§ **WHAT TO PRODUCE**: Make a word-for-word copy of the entries below from their first line through the line with "HSE06-D3(BJ)//r²SCAN+rVV10 with a", and add nothing.

§ **RECORDS**:
Computed values

HSE06-D3(BJ)//r²SCAN+rVV10 with a CCSD(T) cluster correction gives the reaction PH3(g) → PH2* + H* (dissociative adsorption) at the two atoms of one dimer (bare Si and bare Si) on otherwise H-covered Si(001)-2×1 (2.36 nm² cell) (remark: not checked against measurements) a binding energy before reaction (negative if bound) of -1.03 eV and a reaction energy ΔE, separated reactants → product of -2.47 eV.

rev-vdW-DF2//r²SCAN+rVV10 predicts that the reaction O-Mo(NtBu)2(NMe2)* + H2O → O-Mo(NtBu)2(OH)* + HNMe2 (co-reactant's ligand exchange; following O-H* + Mo(NtBu)2(NMe2)2 → O-Mo(NtBu)2(NMe2)* + HNMe2; the grafted Mo is bonded to one O of the surface) on α-cristobalite SiO2(101) surface with a single-silanol density of 4.9 nm⁻² (1.63 nm² supercell) (remark: not checked against measurements) has a binding energy before reaction (negative if bound) of -0.69 eV, a net reaction energy including product desorption, from separated reactants to separated products of 0.12 eV, a reaction energy ΔE, separated reactants → separated products, at the most favorable site found of 0.02 eV, a pre-desorption reaction energy, from separated reactants to adsorbed products of -0.65 eV and a desorption energy of the volatile product of 0.77 eV.

rev-vdW-DF2//r²SCAN+rVV10 gives the etch step (*Ge)3GeH + NH3(g) → (*Ge)2GeH(NH2) + *GeH (NH3 breaking the Ge-Ge back bond) on H-terminated Ge(111) (one H per surface Ge atom) (cell area 1.25 nm²) (remark: not checked against measurements) a binding energy of the reactant to the surface (negative if bound) of -0.14 eV and a ΔE (separated reactants → product) of 1.20 eV.

RPBE//r²SCAN+rVV10 gives the reaction SiH2(g) + H* → SiH3* (insertion in a surface bond) at a surface C atom at a step's edge on H-terminated 4H-SiC(0001) with bilayer steps (2.62 nm² supercell) (remark: not checked against measurements; a structure isn't fully relaxed) a binding energy before reaction (negative if bound) of 0.18 eV and a reaction energy ΔE, separated reactants → product of -1.64 eV.

RPBE//r²SCAN+rVV10 predicts that the etch step (*N)SiF3 + NH3(g) → *NH + SiF3(NH2)(g) (NH3 breaking the last Si-N back bond; once the site has reacted with 2 HF) on (0001) surface of β-Si3N4 with 6.0 NH2 nm⁻² and 6.0 NH nm⁻² (1.50 nm² supercell) (remark: not checked against measurements) has an initial-state adsorption energy E_ads (negative values indicate binding) of -0.21 eV, a reaction energy ΔE = E(separated products) − E(separated reactants) of -0.40 eV and a ΔE_rxn (separated reactants → separated products, most favourable site found) of -0.46 eV.

rev-vdW-DF2//r²SCAN+rVV10 predicts that the reaction NH3(g) → NH2* + H* (dissociative adsorption) at the two atoms of one dimer (bare Ge and bare Ge) on 2×1-reconstructed Si(001), otherwise H-terminated (2.36 nm² supercell) (remark: not checked against measurements) has a binding energy before reaction (negative if bound) of -1.02 eV and a reaction energy ΔE, separated reactants → product of -0.93 eV.

RPBE//r²SCAN+rVV10 predicts that the etch step CCl4(g) → CCl3 (on 3 Cu) + Cl (on 3 Cu), where the CCl3 is held only through its Cl, with no bond from its C to the surface (CCl4 breaking its C-Cl bond) on bare Cu(111) (0.88 nm² cell) (remark: not checked against measurements) has an initial-state adsorption energy E_ads (negative values indicate binding) of 0.60 eV.

HSE06-D3(BJ)//r²SCAN+rVV10 predicts that the reaction AsH3(g) + H* → AsH2* + H2(g) (exchange with a surface group; the molecule's H atom bonds to the surface group's H atom, and the rest of the molecule stays on the surface) at a surface P atom on H-capped InP(001)-2×2 (dimers with one H each, 1.39 nm² simulation cell) (remark: not checked against measurements) has a binding energy before reaction (negative if bound) of -0.49 eV, a net reaction energy including product desorption, from separated reactants to separated products of 0.33 eV, a pre-desorption reaction energy, from separated reactants to adsorbed products of 0.22 eV and a desorption energy of the volatile product of 0.11 eV.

§ **TASK RESPONSE**:
Computed values

HSE06-D3(BJ)//r²SCAN+rVV10 with a CCSD(T) cluster correction gives the reaction PH3(g) → PH2* + H* (dissociative adsorption) at the two atoms of one dimer (bare Si and bare Si) on otherwise H-covered Si(001)-2×1 (2.36 nm² cell) (remark: not checked against measurements) a binding energy before reaction (negative if bound) of -1.03 eV and a reaction energy ΔE, separated reactants → product of -2.47 eV.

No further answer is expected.